● **ASSIGNMENT**
For the records below, tally the lines that include the word "r²SCAN" and report the number alone.

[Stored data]
Compound	Space group	Theory	Result	experiment
LiBH₄	P4̄2₁m	r²SCAN	enthalpy of formation -0.35 eV per atom	LiBH4 (Pnma): formation enthalpy = -194 kJ/mol
Ca₃Mg₂As₂S₂	R3̄m	r²SCAN	computed bandgap 1.63 eV	-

Computed values

We ran HSE06 on the point defect Li_W in 2H-WS2 in P6_3/mmc, no. 194 (remark: a less sure level) and found that its ZPL for capture of a valence-band hole (initial charge state -2) is 1.00 eV, its Franck–Condon shift for hole capture at charge -2 is 0.04 eV, its luminescence band maximum for radiative capture of a hole by the defect with charge -2 is 0.96 eV and its emission FWHM at 300 K for hole capture in charge state -2 is 0.10 eV. When the point defect F_i in alpha-quartz GeO2 in P3_121, no. 152 is calculated with DD-RSH-CAM (remark: a lower state may be missing; this method missed its lab check on levels), the zero-phonon line for electron capture in charge state 0 is 4.64 eV, the lattice relaxation energy for electron capture by the 0 charge state is 2.38 eV, the luminescence band maximum for radiative capture of an electron by the defect with charge 0 is 2.26 eV and the emission linewidth at 300 K for electron capture by the 0 charge state is 0.98 eV. When I on Si's site in beta-MoSi2 in P6222 is calculated with DD-RSH-CAM (remark: an unsure finite-size correction; a charge may not be stable; this method missed its lab check on levels), the ZPL for capture of a valence-band hole (initial charge state +1) is 0.20 eV and the Franck–Condon shift for hole capture at charge +1 is 0.10 eV. When interstitial Ar in wurtzite GaN in P63mc is calculated with DD-RSH-CAM (remark: the carriers may be the host's own; a lower state may be missing; this method missed its lab check on levels), the ZPL for capture of a valence-band hole (initial charge state 0) is 1.82 eV, the Franck–Condon shift for hole capture at charge 0 is 0.92 eV, the avg. phonon energy (h⁺ capture at q = 0) is 61 meV, the Huang–Rhys factor (lower bound) for hole capture in the 0 charge state is 15.1, the classical barrier ΔE_b for non-radiative hole capture in the 0 charge state is 0.22 eV and the luminescence band maximum for radiative capture of a hole by the defect with charge 0 is 0.91 eV.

Simulation summary

Ruddlesden-Popper Ba2SnO4 (I4/mmm), substitutional carbon impurity at the oxygen site (next to 1 Sn), 1 out of 20 by r2SCAN+rVV10 (remark: doubtful: it includes the strain energy of another functional's geometry) => substitution energy 7.96 eV
Pt2NiAl3 (R3m), neutral Pt vacancy (next to 5 Al and 3 Ni), 24-atom cell, from the pure elements by r2SCAN+SOC (remark: doubtful: it includes the strain energy of another functional's geometry) => E_form 3.08 eV
Pt2Au (110) (I4/mmm), 7.9 Å thick layer by r2SCAN => surface energy γ 1.69 J/m2
laurionite-type BaHOCl, neutral hydrogen interstitial, 32 atoms per supercell by revTPSS => net μ_spin per cell 1 μ_B, max. atomic spin moment ms 0.068 μ_B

● **WRITTEN ANSWER**
2